The task:
Tally every line of the records below that includes "bulk", and reply with the total alone.

Start of Provided information

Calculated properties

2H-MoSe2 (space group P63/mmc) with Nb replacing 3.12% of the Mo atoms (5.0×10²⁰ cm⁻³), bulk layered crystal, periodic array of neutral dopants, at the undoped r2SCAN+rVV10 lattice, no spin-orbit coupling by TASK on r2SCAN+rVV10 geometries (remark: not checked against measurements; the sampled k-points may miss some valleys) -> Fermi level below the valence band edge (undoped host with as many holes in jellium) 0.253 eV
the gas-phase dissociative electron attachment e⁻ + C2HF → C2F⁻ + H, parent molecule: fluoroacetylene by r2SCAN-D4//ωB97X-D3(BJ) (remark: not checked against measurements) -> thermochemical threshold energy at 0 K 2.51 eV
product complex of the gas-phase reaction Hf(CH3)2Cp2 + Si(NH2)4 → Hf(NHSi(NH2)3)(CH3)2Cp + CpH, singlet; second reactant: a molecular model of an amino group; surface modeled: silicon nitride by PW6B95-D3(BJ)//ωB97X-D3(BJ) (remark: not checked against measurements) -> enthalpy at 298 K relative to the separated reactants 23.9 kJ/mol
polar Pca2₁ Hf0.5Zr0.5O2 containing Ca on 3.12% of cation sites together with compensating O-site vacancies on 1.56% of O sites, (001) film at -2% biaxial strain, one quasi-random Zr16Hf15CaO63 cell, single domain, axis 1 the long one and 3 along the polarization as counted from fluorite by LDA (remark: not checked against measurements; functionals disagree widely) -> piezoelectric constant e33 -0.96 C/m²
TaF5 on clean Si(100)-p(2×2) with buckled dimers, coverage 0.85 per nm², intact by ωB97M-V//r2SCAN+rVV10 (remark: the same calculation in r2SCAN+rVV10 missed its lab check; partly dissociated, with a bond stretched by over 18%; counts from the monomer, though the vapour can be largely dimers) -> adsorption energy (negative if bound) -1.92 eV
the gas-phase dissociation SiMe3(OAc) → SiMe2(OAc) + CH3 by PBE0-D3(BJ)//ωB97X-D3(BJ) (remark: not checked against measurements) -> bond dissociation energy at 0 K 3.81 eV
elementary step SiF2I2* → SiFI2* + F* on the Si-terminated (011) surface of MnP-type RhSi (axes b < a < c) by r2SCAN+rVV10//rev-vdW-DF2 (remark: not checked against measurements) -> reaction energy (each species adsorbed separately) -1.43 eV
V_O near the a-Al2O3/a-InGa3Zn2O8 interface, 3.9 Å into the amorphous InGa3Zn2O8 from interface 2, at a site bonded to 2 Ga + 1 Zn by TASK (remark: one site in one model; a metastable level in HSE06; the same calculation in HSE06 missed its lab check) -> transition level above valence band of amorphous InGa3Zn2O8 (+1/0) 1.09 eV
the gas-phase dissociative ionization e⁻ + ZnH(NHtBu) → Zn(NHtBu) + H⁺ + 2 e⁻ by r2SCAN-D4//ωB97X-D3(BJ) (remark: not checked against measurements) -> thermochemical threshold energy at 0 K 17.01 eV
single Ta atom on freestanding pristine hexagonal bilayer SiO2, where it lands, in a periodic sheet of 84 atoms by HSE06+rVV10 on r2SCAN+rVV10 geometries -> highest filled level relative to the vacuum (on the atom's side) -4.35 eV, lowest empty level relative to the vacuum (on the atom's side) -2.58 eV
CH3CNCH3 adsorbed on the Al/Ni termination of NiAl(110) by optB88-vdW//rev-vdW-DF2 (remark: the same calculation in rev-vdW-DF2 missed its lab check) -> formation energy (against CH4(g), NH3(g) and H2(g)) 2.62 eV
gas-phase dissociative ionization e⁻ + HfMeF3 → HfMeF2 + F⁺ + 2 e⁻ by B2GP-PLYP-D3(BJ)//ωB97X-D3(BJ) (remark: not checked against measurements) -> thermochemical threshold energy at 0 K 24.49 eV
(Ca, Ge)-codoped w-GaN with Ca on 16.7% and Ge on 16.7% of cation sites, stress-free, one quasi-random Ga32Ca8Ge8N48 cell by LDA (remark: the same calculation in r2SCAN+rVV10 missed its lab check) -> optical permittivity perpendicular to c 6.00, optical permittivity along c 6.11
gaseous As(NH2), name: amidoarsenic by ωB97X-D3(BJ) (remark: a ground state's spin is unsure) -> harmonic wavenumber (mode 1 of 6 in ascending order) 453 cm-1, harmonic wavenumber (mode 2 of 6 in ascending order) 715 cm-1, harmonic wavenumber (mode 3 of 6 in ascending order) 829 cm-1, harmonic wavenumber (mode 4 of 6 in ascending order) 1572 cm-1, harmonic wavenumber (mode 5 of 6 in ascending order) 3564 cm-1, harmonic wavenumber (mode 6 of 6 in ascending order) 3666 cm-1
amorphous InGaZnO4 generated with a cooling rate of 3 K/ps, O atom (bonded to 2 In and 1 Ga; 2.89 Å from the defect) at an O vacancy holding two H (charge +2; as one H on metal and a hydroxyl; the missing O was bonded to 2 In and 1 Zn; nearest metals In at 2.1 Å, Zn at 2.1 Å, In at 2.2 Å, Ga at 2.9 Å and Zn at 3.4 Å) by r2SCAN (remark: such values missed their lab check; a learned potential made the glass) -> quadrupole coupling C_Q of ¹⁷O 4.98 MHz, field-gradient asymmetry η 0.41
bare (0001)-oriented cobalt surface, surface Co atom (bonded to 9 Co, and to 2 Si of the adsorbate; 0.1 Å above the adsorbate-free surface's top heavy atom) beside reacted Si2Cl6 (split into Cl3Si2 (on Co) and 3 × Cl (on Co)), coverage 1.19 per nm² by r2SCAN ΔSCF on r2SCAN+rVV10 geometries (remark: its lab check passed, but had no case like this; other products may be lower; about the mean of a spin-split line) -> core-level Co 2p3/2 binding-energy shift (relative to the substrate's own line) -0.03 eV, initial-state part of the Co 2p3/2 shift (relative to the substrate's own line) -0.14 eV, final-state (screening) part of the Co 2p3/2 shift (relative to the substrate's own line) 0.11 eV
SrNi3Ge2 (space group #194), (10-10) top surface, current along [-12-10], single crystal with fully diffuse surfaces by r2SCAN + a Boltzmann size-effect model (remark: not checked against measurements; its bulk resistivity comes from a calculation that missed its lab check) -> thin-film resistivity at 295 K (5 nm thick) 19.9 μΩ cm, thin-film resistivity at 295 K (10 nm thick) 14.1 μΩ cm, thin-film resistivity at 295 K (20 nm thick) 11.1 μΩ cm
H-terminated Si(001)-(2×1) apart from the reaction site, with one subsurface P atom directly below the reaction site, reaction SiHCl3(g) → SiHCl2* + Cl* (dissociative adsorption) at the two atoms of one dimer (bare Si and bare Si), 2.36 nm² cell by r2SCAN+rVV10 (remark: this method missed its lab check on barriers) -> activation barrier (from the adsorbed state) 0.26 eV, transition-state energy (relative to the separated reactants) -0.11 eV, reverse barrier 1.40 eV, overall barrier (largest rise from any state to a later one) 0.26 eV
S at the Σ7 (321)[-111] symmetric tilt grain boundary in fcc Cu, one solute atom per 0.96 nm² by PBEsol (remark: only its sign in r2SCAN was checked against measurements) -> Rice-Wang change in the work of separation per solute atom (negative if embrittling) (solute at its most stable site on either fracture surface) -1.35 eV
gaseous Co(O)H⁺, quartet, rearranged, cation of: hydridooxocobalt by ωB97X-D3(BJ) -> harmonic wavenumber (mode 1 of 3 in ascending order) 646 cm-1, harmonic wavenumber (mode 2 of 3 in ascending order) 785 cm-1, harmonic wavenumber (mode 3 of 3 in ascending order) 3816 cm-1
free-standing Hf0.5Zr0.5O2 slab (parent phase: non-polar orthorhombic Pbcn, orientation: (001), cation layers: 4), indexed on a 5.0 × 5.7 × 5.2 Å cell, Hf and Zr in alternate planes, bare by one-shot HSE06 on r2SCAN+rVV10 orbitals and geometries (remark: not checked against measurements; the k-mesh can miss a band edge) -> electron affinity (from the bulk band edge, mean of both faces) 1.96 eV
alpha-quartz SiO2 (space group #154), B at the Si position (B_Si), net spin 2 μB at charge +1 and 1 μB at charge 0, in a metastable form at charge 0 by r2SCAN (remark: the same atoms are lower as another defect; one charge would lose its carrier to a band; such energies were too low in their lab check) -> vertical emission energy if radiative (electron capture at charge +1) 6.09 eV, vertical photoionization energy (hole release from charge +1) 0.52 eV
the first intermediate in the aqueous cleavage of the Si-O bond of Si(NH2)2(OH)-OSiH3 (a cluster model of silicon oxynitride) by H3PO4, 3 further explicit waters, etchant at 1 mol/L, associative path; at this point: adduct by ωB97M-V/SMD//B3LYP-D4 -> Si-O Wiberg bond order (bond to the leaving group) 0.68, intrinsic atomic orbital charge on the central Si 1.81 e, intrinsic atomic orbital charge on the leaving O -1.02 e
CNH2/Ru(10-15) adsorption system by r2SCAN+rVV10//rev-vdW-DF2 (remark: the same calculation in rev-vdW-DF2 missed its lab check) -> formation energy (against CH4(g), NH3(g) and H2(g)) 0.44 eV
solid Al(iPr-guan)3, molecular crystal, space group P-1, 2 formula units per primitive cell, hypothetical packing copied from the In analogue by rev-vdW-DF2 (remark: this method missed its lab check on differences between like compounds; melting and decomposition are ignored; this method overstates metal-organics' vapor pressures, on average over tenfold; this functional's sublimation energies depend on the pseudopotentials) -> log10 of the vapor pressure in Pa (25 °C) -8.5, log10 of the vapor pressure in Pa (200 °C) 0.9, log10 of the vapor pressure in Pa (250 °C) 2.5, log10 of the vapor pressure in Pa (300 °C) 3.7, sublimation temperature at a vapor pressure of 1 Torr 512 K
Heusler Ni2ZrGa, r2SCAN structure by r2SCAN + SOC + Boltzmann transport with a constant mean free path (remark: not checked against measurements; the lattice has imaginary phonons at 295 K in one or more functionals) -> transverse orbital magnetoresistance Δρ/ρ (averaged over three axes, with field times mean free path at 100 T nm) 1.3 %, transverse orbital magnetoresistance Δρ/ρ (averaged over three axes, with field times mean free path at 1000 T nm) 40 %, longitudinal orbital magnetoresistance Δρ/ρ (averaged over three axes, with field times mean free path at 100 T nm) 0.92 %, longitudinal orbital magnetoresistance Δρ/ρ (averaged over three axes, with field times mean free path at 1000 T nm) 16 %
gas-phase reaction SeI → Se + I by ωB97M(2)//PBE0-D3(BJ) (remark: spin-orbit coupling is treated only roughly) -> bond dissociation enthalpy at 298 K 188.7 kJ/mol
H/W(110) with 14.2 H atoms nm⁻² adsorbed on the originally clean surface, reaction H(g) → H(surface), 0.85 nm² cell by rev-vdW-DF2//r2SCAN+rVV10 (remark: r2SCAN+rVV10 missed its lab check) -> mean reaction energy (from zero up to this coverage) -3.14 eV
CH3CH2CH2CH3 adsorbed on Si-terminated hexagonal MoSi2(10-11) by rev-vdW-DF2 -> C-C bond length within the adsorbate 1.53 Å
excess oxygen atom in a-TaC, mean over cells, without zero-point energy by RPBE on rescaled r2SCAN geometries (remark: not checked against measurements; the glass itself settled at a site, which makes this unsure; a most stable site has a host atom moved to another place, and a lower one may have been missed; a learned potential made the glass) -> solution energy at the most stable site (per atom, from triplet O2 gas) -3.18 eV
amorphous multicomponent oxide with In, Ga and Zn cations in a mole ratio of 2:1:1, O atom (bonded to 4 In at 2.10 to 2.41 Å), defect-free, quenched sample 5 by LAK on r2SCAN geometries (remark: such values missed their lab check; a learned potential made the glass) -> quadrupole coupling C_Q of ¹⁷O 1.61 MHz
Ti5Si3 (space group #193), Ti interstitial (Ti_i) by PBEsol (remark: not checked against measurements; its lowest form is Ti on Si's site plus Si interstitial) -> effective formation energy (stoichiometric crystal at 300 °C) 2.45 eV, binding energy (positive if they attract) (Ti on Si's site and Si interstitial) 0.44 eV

End of Provided information

Solution to this exercise:
3